• **PROBLEM STATEMENT**
Below are the records. Retype exactly the lines between the lines holding "Sr5Sb3F (I4/mcm), hole" and "Sr2Al2GeO7 (P2_1), hole", inclusive.

===== INFORMATION GIVEN

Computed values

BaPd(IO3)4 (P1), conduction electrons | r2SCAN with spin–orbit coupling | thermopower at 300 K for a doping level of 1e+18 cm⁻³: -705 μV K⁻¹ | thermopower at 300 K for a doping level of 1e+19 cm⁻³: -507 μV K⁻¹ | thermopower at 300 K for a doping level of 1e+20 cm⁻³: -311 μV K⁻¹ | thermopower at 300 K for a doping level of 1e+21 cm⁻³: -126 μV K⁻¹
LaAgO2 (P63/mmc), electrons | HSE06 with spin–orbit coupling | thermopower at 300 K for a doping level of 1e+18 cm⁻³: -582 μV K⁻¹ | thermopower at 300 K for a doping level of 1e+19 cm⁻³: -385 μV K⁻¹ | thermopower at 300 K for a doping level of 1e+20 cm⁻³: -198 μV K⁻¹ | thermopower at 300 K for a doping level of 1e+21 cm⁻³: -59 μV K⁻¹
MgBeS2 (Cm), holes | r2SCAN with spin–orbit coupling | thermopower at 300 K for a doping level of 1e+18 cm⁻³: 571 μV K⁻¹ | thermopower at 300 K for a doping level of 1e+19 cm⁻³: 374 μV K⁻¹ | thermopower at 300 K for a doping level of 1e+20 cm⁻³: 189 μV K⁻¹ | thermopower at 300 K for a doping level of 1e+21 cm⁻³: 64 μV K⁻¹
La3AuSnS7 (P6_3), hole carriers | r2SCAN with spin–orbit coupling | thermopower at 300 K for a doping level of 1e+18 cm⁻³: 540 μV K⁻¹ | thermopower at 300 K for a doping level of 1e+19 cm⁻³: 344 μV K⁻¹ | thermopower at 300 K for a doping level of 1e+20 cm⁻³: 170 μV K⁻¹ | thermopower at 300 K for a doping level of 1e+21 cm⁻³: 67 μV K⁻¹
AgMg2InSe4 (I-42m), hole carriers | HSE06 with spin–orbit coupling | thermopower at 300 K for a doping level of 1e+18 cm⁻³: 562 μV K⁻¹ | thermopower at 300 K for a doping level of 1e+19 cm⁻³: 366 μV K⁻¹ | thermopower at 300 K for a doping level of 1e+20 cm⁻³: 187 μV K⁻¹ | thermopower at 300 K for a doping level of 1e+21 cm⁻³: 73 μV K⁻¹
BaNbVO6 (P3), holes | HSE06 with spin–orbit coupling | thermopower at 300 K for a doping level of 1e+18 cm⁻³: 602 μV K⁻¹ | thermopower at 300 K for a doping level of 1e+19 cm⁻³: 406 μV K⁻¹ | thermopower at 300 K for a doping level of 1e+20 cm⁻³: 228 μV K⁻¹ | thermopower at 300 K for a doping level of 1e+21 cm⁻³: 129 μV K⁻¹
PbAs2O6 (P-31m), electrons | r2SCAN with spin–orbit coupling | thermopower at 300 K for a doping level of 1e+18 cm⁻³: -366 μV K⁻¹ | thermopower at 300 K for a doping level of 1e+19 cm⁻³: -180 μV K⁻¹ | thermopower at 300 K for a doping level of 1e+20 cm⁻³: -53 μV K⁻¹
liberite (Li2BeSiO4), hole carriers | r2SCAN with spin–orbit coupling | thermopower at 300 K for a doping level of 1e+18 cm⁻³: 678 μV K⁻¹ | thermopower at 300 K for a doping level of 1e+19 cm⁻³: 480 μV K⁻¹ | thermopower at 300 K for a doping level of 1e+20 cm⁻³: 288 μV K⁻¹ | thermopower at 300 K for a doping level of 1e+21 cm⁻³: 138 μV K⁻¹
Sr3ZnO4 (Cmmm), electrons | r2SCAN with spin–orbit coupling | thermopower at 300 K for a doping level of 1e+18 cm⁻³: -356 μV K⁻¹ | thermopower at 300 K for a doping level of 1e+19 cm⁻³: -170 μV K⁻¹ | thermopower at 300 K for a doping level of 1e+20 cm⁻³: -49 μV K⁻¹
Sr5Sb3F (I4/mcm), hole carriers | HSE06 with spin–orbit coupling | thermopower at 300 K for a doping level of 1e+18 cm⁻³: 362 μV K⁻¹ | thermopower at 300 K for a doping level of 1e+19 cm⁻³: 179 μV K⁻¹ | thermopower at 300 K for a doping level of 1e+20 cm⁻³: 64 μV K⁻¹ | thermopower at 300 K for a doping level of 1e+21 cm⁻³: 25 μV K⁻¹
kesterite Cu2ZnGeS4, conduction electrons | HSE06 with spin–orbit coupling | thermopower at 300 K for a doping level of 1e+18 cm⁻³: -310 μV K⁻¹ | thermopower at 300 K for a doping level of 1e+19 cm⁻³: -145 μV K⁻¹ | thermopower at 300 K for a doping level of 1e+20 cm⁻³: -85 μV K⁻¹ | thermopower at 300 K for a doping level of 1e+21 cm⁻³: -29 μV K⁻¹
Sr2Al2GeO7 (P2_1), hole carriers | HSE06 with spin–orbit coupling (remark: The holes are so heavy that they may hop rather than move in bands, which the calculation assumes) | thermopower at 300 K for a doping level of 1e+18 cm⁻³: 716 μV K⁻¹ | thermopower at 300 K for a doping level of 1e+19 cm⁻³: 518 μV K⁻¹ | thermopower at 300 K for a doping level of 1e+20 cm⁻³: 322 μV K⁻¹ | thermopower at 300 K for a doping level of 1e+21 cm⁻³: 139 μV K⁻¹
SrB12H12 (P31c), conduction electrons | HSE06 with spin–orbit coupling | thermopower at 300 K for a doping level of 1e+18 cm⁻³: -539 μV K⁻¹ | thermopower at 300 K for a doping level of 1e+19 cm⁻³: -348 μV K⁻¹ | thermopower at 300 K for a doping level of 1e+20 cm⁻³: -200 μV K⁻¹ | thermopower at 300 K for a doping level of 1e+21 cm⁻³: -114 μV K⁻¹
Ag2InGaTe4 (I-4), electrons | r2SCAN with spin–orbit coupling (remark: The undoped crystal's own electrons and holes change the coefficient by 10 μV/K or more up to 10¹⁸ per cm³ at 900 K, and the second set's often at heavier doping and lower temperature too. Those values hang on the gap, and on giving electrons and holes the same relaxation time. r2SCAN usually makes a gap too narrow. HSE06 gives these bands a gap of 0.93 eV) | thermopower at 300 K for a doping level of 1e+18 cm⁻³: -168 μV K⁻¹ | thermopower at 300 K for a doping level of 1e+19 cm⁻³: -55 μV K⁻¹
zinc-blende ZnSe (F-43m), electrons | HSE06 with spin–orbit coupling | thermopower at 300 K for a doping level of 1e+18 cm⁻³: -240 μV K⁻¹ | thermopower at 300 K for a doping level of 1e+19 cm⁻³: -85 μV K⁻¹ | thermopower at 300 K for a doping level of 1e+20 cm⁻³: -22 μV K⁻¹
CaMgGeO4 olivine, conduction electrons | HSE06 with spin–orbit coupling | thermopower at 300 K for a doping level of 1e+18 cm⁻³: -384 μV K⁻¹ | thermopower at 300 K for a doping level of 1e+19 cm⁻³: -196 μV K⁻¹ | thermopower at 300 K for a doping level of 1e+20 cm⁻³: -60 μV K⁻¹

==========

• **EXERCISE OUTPUT**
Sr5Sb3F (I4/mcm), hole carriers | HSE06 with spin–orbit coupling | thermopower at 300 K for a doping level of 1e+18 cm⁻³: 362 μV K⁻¹ | thermopower at 300 K for a doping level of 1e+19 cm⁻³: 179 μV K⁻¹ | thermopower at 300 K for a doping level of 1e+20 cm⁻³: 64 μV K⁻¹ | thermopower at 300 K for a doping level of 1e+21 cm⁻³: 25 μV K⁻¹
kesterite Cu2ZnGeS4, conduction electrons | HSE06 with spin–orbit coupling | thermopower at 300 K for a doping level of 1e+18 cm⁻³: -310 μV K⁻¹ | thermopower at 300 K for a doping level of 1e+19 cm⁻³: -145 μV K⁻¹ | thermopower at 300 K for a doping level of 1e+20 cm⁻³: -85 μV K⁻¹ | thermopower at 300 K for a doping level of 1e+21 cm⁻³: -29 μV K⁻¹
Sr2Al2GeO7 (P2_1), hole carriers | HSE06 with spin–orbit coupling (remark: The holes are so heavy that they may hop rather than move in bands, which the calculation assumes) | thermopower at 300 K for a doping level of 1e+18 cm⁻³: 716 μV K⁻¹ | thermopower at 300 K for a doping level of 1e+19 cm⁻³: 518 μV K⁻¹ | thermopower at 300 K for a doping level of 1e+20 cm⁻³: 322 μV K⁻¹ | thermopower at 300 K for a doping level of 1e+21 cm⁻³: 139 μV K⁻¹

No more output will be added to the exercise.